EXERCISE DESCRIPTION. From the data that follows, print exactly the lines starting at the one containing "- RuHCl6 (space" and ending at the one containing "- KInP2S6 (space"; include both of them and nothing more.

GIVEN RECORDS.
Simulation summary

- MoSTe (space group P-6m2): PBEsol+DMFT largest persistent d-electron local moment in the paramagnet 0.035 μB, largest unscreened (instantaneous) d-shell local moment 1.761 μB, ratio of the quasiparticle effective mass to the band mass 1.063
- ordered Ga0.5Al0.5Sb (space group P-4m2): r²SCAN ΔHf -0.24 eV per atom
- LaPtZn (space group P63/mmc): HSE12 (remark: doubtful) DOS within ~0.2 eV of EF 0.602 states/eV per atom
- ordered Cd0.4Zn0.6O (space group Cm), uniaxially strained by -1.2% along [100]: HSE06 (remark: without LO-TO splitting) highest Γ-point phonon frequency 557 1/cm
- Li2SiO3 (space group Cc): TASK electron band mass 0.62 mₑ
- AlGaSSe2 (space group Cc): r²SCAN+D4 (remark: doubtful: it includes the strain energy of another functional's geometry) mixing enthalpy with respect to I41md Ga2SSe2 and I41md Al2SSe2 2.995 meV atom⁻¹
- Mg2ZnCdO4 (space group I-4): LAK mean atomic volume 13.1 A^3/atom
- BaSrZnGa (space group R3m): HSE06 calculated band-gap energy 0.00 eV
- Sr2Cu2GeSi (space group P4mm): PBEsol mean atomic volume 21.4 A^3/atom
- RuHCl6 (space group C2/m), external pressure of 2 GPa: r²SCAN+rVV10 ω_max(Γ) of the simulation cell 1010 1/cm, largest single-site spin moment (m_max) 1.677 μB
- YNi4In (space group F-43m): r²SCAN (remark: without LO-TO splitting) highest Γ-point phonon frequency 292 1/cm
- KInP2S6 (space group Imm2): SevenNet-l3i5 (machine-learned potential) mean atomic volume 28.5 A^3/atom
- K2Mg2AsP (space group P21/m), (2,2) superlattice: LAK electron band mass 0.22 mₑ
- YNbN2 (space group P63/mmc): HISS calculated band-gap energy 0.47 eV
- Ta2NbN3 (space group Ima2): PET-OMat-S (machine-learned potential) mean atomic volume 11.6 A^3/atom
- MgZn5O6 (space group P-3m1): LDA hole conductivity effective mass (directional harmonic mean) 1.080 mₑ
- WAuSe4 (space group P2/m): r²SCAN mean distance between the tungsten site and the 6 closest atoms 2.532 Å
- MoNbCu3Al3 (space group P4mm): r²SCAN+rVV10+SOC calculated band-gap energy 0.00 eV
- ScCuSSe (space group C2/m): N12 hole conductivity effective mass (directional harmonic mean) 0.344 mₑ
- BeTe (space group P42/mnm), uniaxially strained by +2% along [110]: HSE06 calculated band-gap energy 2.59 eV [experiment: unstrained BeTe (F-43m): band gap 2.8 eV (indirect)]
- Y2ScRh3Ni6 (space group C2/m): optB86b-vdW calculated band-gap energy 0.00 eV
- CuAgHgSnSe2Te2 (space group C2): r²SCAN mean atomic volume 29.2 A^3/atom
- HfNb2TiC4 (space group P2/m): r²SCAN+SOC ΔHf -0.90 eV per atom
- Al2AsSbO8 (space group Cmmm): HSE06 ΔHf -2.08 eV per atom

FINAL ANSWER.
- RuHCl6 (space group C2/m), external pressure of 2 GPa: r²SCAN+rVV10 ω_max(Γ) of the simulation cell 1010 1/cm, largest single-site spin moment (m_max) 1.677 μB
- YNi4In (space group F-43m): r²SCAN (remark: without LO-TO splitting) highest Γ-point phonon frequency 292 1/cm
- KInP2S6 (space group Imm2): SevenNet-l3i5 (machine-learned potential) mean atomic volume 28.5 A^3/atom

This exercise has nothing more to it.